EXERCISE BRIEF: Take the line that contains "H 5.684 7.473 15.934" as the first line and the last line of the records as the end. Please set down everything in that range exactly.
** INPUT DATA follows **
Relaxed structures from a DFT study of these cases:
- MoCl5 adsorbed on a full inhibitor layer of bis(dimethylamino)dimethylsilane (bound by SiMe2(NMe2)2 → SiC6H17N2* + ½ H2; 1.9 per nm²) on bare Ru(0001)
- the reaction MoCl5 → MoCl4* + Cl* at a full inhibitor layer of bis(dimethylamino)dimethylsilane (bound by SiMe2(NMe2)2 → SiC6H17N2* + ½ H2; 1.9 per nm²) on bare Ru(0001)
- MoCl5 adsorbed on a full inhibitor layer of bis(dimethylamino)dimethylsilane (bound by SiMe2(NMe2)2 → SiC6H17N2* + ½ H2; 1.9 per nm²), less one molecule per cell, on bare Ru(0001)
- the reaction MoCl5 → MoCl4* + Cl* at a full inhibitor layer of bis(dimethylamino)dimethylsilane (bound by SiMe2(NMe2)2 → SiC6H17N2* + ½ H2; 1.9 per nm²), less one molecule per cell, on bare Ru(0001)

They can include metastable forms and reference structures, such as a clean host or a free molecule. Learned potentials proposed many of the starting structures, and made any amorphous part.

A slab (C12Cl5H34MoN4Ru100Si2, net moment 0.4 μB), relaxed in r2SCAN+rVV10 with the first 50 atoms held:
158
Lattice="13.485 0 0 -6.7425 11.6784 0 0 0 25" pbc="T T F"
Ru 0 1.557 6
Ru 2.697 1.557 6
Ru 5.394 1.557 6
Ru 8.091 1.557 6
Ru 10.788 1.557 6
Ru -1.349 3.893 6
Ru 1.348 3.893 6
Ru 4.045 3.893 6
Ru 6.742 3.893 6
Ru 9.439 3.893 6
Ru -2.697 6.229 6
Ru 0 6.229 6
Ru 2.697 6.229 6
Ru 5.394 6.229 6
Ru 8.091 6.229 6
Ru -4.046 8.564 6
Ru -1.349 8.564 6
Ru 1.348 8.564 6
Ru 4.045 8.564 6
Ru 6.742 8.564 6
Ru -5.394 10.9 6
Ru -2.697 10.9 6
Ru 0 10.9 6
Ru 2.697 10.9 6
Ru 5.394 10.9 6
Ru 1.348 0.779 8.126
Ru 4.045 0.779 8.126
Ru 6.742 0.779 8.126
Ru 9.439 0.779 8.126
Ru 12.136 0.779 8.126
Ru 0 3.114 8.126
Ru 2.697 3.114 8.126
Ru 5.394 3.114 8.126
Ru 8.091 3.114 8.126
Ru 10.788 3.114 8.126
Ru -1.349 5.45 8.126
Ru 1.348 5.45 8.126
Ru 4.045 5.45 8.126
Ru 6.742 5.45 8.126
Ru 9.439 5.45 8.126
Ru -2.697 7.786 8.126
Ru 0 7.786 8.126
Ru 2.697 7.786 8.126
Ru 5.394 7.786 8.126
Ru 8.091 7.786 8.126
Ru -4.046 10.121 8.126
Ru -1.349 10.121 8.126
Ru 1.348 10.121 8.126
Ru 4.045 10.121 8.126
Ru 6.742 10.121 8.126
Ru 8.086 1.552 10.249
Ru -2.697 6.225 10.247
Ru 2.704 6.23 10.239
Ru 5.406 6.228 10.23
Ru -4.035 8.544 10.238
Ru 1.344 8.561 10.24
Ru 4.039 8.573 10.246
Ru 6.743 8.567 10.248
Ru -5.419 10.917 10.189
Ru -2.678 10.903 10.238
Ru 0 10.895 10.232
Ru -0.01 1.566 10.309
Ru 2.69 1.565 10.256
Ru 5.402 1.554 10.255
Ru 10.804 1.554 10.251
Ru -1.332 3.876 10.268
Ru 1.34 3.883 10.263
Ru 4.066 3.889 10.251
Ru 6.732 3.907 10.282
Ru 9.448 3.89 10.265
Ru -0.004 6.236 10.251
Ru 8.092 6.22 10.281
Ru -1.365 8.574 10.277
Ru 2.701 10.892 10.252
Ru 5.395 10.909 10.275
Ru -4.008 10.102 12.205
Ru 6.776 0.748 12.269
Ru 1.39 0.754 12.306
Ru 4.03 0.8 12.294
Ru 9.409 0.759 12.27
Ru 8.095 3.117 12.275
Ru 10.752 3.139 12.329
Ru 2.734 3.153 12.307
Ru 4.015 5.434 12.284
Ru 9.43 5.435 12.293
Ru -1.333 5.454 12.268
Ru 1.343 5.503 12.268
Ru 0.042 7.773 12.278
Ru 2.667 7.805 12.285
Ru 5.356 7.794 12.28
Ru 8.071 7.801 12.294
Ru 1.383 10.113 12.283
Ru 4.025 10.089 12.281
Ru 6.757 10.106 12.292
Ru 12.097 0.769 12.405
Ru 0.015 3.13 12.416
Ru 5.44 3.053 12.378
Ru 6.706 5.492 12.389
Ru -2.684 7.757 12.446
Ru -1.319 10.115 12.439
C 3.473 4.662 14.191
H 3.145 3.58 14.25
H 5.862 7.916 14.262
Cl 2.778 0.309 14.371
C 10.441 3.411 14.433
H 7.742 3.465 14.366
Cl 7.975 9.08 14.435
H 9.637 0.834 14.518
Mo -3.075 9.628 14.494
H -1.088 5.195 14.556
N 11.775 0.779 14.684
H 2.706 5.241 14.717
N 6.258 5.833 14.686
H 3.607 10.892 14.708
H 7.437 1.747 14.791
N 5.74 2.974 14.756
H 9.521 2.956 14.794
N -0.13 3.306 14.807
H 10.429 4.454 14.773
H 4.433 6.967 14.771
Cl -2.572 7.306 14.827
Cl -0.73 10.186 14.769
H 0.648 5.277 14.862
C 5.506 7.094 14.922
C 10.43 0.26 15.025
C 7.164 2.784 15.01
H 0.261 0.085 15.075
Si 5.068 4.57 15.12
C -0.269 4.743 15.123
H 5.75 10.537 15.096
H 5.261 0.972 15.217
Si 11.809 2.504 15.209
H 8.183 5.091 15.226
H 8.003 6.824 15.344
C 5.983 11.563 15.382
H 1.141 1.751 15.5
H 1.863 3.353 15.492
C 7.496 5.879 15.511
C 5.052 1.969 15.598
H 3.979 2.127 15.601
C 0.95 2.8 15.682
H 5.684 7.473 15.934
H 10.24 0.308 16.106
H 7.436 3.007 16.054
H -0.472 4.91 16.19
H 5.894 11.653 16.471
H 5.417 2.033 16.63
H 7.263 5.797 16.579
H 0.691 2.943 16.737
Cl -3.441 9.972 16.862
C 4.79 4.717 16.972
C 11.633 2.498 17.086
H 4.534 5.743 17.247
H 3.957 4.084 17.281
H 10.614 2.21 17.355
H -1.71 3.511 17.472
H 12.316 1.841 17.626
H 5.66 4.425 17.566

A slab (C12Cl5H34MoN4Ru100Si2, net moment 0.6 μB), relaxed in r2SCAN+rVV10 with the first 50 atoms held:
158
** End of INPUT DATA **
REPLY TO THE TASK:
H 5.684 7.473 15.934
H 10.24 0.308 16.106
H 7.436 3.007 16.054
H -0.472 4.91 16.19
H 5.894 11.653 16.471
H 5.417 2.033 16.63
H 7.263 5.797 16.579
H 0.691 2.943 16.737
Cl -3.441 9.972 16.862
C 4.79 4.717 16.972
C 11.633 2.498 17.086
H 4.534 5.743 17.247
H 3.957 4.084 17.281
H 10.614 2.21 17.355
H -1.71 3.511 17.472
H 12.316 1.841 17.626
H 5.66 4.425 17.566

A slab (C12Cl5H34MoN4Ru100Si2, net moment 0.6 μB), relaxed in r2SCAN+rVV10 with the first 50 atoms held:
158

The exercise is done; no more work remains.